Lines in which "type" appears should be pulled from the data below.

(Saved data entries)
◇ ◇ ◇ ◇

First-principles data

HSE06 gives Ga at the Zn position in MgHfZn$_{2}$ [Fm-3m] (1 out of 16) a substitution energy of -0.07 eV.
r2SCAN+rVV10 predicts that Zr at the Ti position in TiMn$_{2}$Pt [P4/mmm] (1 out of 8) has a substitution energy of 0.19 eV.
PBEsol predicts that Pb at the Cd position in CsCl-type YbCd (1 out of 16) has a substitution energy of -0.50 eV.
optPBE-vdW gives Cu at the Ag position in RhAgTe$_{4}$ [P2/m] (1 out of 4) (remark: doubtful: it includes the strain energy of another functional's geometry) a substitution energy of -0.07 eV.
r²SCAN predicts that In at the Cd position (site 2 of 5) in ordered Cd$_{0.875}$Zn$_{0.125}$S [Amm2] (1 out of 14) has a substitution energy of 0.99 eV.
PBEsol predicts that Ge at the Al position in CaCu$_{2}$AlS$_{4}$ [I-42m] (1 out of 4) has a substitution energy of 1.54 eV.
r2SCAN+rVV10 gives Bi at the Ta position (3-fold site) in hexagonal perovskite Ba$_{5}$Ta$_{4}$O$_{15}$ (1 out of 4) (remark: doubtful: it includes the strain energy of another functional's geometry) a substitution energy of 8.69 eV.
r²SCAN predicts that In at the Sr position in NaCl-type strontium monoxide (1 out of 16) has a substitution energy of 4.33 eV.
PET-OMat-S+D3(BJ) (machine-learned potential) gives Pd at the Cu position in BeCu$_{2}$SiTe$_{4}$ [I-42m] (1 out of 8) a substitution energy of 0.11 eV.
PBEsol gives Se at the P position (site 1 of 2) in La$_{5}$P$_{4}$S [C2/m] (1 out of 12) a substitution energy of -1.14 eV.
SevenNet-l3i5 (machine-learned potential) predicts that Fe at the Mo position (next to 2 Mo and 6 V) in V$_{3}$Mo$_{4}$ [R-3] (1 out of 16) has a substitution energy of 0.06 eV.
r2SCAN+D3(BJ)+SOC predicts that As substituting for Se in ZrPtS2Se2 [P-3m1] (1 in 8) (remark: doubtful: it includes the strain energy of another functional's geometry) has a substitution energy of 0.92 eV.
PBEsol gives Ti substituting for Ge in Ge [P-3m1] (1 in 36) (remark: doubtful) a substitution energy of 1.53 eV.
r²SCAN gives In at the Ti position in TiPd$_{2}$ [I4/mmm] (1 out of 9) a substitution energy of 0.58 eV.
PET-MAD-S 1.6 (machine-learned potential) gives Ga substituting for Mg in MgAg2Zn [Fm-3m] (1 in 8) a substitution energy of 0.64 eV.
rev-vdW-DF2 predicts that Ca at the Pt position in 1T-platinum disulphide (1 out of 9) (remark: doubtful) has a substitution energy of -0.98 eV.
r²SCAN predicts that K at the Cs position in ordered Cs$_{0.5}$Rb$_{0.5}$ZnP [P-3m1] (1 out of 4) has a substitution energy of 0.06 eV.
LDA gives La at the Ta position (site 1 of 2) in 1T'-tantalum(IV) telluride (1 out of 9) (remark: doubtful: it includes the strain energy of another functional's geometry) a substitution energy of -0.17 eV.
HSE06 predicts that Ta at the Sc position in LaSc$_{2}$Ga$_{2}$ [I4/mmm] (1 out of 10) has a substitution energy of 1.28 eV.
PET-MAD-S 1.6 (machine-learned potential) gives Hg at the Ga position in Sc$_{6}$Ga$_{2}$N [Fm-3m] (1 out of 8) a substitution energy of 0.31 eV.
r2SCAN+rVV10+SOC gives Zr at the Ta position (site 3 of 3) in Ta$_{3}$WO$_{6}$ [R3] (1 out of 12) (remark: doubtful: the cells may differ in a second way, such as a distortion that only some of them made, so their differences needn't come from the stated change) a substitution energy of -2.50 eV.
r2SCAN+SOC gives Hg at the In position in Nb$_{3}$In [P4/mmm] (1 out of 8) a substitution energy of 0.33 eV.
PET-MAD-S 1.6 (machine-learned potential) predicts that In substituting for Mg (14-fold site) in Ba4Mg3Ag [P4/mmm] (1 in 12) has a substitution energy of -1.09 eV.
LDA gives Zn substituting for Al (4-fold site) in PdAl4Si [R-3m] (1 in 16) (remark: doubtful: it includes the strain energy of another functional's geometry) a substitution energy of 0.27 eV.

◇ ◇ ◇ ◇

**THE ANSWER:**
PBEsol predicts that Pb at the Cd position in CsCl-type YbCd (1 out of 16) has a substitution energy of -0.50 eV.
r²SCAN predicts that In at the Sr position in NaCl-type strontium monoxide (1 out of 16) has a substitution energy of 4.33 eV.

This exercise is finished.